_Exercise aim_
Exactly as they appear below, repeat the lines from the one with "With PBE, we" through the one with "With PBEsol, we", and no others.

_Source records_
######

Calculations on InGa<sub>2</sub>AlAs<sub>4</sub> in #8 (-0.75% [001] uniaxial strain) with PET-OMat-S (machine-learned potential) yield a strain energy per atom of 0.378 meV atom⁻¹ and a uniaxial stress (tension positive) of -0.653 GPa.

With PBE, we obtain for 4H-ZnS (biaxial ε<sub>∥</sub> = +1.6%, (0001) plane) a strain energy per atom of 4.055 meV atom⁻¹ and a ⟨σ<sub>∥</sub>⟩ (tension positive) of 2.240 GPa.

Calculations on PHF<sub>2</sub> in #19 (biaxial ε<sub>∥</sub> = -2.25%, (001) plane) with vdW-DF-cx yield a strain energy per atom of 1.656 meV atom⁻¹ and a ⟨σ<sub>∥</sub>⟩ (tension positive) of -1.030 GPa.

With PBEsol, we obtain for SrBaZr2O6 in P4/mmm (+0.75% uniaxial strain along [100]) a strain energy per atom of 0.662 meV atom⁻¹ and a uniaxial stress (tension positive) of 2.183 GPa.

######

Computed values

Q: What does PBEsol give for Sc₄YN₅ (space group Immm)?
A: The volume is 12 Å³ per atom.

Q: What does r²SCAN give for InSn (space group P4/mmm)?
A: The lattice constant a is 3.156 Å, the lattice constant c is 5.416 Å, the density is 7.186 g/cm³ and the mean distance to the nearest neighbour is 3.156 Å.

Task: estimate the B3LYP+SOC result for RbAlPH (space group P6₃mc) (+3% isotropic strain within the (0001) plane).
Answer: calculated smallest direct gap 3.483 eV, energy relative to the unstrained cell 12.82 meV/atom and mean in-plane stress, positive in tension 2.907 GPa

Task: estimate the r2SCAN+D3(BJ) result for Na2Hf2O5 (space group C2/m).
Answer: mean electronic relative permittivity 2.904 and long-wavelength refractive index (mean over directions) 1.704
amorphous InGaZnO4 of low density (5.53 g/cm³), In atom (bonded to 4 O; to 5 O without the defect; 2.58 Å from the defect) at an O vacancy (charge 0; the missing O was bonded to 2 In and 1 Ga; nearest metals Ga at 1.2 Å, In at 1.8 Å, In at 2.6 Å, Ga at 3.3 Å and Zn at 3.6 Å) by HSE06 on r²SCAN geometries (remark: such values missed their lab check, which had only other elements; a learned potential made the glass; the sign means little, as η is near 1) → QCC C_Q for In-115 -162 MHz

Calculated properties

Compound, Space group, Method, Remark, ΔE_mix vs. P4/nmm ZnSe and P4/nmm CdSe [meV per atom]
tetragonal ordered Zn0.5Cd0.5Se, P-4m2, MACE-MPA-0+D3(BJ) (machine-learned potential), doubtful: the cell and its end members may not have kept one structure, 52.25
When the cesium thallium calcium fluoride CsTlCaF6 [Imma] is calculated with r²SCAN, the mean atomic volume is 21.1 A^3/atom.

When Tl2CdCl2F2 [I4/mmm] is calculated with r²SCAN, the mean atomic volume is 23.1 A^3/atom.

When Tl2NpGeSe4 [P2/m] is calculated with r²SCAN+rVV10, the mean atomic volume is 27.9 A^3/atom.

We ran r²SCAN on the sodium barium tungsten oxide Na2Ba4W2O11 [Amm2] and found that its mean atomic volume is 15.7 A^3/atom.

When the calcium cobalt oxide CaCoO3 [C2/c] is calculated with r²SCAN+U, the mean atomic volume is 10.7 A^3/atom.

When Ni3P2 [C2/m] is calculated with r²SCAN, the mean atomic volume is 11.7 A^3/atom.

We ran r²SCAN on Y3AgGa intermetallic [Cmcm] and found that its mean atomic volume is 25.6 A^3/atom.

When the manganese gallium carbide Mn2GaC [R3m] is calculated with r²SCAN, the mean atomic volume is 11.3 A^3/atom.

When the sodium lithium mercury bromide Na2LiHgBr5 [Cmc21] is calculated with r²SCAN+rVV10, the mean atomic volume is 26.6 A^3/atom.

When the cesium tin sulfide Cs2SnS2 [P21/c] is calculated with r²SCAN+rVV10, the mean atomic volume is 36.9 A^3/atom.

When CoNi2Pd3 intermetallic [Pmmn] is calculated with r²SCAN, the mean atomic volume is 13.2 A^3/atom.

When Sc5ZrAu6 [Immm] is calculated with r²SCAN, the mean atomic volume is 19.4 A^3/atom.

######

_Reply to the exercise_
With PBE, we obtain for 4H-ZnS (biaxial ε<sub>∥</sub> = +1.6%, (0001) plane) a strain energy per atom of 4.055 meV atom⁻¹ and a ⟨σ<sub>∥</sub>⟩ (tension positive) of 2.240 GPa.

Calculations on PHF<sub>2</sub> in #19 (biaxial ε<sub>∥</sub> = -2.25%, (001) plane) with vdW-DF-cx yield a strain energy per atom of 1.656 meV atom⁻¹ and a ⟨σ<sub>∥</sub>⟩ (tension positive) of -1.030 GPa.

With PBEsol, we obtain for SrBaZr2O6 in P4/mmm (+0.75% uniaxial strain along [100]) a strain energy per atom of 0.662 meV atom⁻¹ and a uniaxial stress (tension positive) of 2.183 GPa.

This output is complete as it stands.